## [Directions]
Count every line in the data below where the word "temperature" appears, then state only that count.

[Stored data]
========================================================================

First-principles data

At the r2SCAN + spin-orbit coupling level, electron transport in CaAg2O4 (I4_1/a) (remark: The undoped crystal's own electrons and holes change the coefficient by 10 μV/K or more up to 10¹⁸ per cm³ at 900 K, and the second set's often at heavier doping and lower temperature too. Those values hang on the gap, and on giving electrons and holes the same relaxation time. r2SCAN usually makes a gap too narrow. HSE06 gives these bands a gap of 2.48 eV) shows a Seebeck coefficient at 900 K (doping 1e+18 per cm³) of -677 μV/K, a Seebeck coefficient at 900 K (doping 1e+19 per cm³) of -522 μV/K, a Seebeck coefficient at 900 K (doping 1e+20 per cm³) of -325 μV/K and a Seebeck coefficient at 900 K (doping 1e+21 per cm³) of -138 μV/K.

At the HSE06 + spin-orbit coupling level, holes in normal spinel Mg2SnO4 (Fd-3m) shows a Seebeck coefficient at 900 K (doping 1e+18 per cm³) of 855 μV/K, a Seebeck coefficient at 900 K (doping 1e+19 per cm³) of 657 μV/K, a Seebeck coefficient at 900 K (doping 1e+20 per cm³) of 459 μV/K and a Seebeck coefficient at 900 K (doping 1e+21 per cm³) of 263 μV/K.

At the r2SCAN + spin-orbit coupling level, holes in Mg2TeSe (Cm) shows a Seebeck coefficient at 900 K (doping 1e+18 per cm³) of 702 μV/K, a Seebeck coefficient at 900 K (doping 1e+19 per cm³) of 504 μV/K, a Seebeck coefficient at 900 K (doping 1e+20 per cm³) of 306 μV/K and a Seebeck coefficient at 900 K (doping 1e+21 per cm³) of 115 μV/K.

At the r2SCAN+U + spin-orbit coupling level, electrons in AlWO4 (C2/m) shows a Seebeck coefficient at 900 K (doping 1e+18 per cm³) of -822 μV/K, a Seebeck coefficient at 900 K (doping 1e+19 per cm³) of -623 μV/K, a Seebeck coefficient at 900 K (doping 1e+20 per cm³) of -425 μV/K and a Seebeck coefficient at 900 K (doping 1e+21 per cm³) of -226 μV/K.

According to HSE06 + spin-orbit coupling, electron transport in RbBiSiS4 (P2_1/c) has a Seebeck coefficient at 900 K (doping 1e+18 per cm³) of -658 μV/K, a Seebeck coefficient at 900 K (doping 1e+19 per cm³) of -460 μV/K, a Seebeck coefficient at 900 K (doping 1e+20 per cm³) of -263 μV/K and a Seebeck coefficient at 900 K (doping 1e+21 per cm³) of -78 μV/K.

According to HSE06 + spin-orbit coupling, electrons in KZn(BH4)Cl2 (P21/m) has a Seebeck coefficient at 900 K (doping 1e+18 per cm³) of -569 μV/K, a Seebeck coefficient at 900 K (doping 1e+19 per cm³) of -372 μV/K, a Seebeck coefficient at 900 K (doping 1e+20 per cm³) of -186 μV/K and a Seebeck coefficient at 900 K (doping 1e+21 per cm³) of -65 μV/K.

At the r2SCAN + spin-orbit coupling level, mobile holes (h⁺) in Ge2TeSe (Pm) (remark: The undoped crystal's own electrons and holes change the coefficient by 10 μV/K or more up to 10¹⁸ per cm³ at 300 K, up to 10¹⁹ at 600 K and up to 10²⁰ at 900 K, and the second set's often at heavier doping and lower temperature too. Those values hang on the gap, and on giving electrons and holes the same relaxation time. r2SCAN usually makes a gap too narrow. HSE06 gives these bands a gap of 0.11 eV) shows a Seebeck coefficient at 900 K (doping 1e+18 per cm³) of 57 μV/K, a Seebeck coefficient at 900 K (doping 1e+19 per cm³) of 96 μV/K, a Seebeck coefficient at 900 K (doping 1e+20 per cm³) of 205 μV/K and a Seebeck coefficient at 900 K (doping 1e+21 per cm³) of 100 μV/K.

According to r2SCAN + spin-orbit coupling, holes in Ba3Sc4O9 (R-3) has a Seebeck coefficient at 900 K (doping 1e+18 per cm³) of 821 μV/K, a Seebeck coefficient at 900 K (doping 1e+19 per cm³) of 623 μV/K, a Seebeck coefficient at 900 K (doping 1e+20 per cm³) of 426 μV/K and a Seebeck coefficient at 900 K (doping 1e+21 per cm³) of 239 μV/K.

========================================================================

## [Answer]
2